*Exercise:* Copy out again, unchanged, the listing below from the line that has "32 sublattice sites" through the line that has "substitutional energy: 1.96 eV".

*Data extract:*
★ ★ ★ ★
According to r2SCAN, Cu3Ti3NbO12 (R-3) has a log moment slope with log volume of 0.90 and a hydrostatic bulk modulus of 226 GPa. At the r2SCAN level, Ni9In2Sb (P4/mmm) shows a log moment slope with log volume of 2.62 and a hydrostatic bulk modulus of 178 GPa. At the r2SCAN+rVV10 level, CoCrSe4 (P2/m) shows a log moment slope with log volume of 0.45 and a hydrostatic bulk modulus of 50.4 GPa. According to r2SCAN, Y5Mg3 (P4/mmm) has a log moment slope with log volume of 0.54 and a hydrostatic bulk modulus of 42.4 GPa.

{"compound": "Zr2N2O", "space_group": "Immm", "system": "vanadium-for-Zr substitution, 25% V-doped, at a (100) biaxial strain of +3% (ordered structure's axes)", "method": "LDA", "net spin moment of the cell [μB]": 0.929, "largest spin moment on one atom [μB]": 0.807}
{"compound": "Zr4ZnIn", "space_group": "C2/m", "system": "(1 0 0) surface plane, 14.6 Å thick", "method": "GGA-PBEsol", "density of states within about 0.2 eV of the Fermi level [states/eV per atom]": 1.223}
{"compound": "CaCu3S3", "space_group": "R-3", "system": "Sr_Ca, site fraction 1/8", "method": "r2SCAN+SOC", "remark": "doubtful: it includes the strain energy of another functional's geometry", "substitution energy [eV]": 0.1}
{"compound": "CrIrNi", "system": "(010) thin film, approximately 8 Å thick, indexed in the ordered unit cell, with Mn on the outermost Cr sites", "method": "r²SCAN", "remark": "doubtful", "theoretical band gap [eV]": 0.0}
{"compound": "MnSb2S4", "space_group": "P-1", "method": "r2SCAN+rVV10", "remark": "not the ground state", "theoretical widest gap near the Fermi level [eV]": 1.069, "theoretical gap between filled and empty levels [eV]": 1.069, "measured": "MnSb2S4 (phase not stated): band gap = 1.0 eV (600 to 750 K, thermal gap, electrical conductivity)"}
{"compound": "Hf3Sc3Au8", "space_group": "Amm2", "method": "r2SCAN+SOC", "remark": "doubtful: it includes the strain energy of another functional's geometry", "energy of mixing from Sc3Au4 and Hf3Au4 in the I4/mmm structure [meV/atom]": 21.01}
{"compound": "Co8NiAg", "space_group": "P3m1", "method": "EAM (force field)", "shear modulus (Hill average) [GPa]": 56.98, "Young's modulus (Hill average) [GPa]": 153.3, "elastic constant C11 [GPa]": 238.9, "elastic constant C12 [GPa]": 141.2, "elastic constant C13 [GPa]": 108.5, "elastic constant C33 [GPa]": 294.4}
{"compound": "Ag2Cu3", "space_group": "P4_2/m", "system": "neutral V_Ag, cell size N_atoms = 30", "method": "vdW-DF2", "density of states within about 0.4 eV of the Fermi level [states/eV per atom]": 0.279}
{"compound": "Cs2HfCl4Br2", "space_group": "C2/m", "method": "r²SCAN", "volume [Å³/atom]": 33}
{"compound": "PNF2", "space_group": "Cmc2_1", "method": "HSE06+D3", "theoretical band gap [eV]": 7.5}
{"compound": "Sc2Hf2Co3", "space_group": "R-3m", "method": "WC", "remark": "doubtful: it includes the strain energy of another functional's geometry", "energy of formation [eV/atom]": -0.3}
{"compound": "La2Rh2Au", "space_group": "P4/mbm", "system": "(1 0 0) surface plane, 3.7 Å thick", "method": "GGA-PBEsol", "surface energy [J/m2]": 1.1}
★ ★ ★ ★
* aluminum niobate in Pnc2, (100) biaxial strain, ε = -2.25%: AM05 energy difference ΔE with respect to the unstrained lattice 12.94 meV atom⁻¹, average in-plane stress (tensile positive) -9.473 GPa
★ ★ ★ ★
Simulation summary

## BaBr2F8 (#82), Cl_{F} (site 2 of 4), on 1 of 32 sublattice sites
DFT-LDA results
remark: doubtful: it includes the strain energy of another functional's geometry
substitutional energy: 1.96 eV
★ ★ ★ ★
*Task solution:*
## BaBr2F8 (#82), Cl_{F} (site 2 of 4), on 1 of 32 sublattice sites
DFT-LDA results
remark: doubtful: it includes the strain energy of another functional's geometry
substitutional energy: 1.96 eV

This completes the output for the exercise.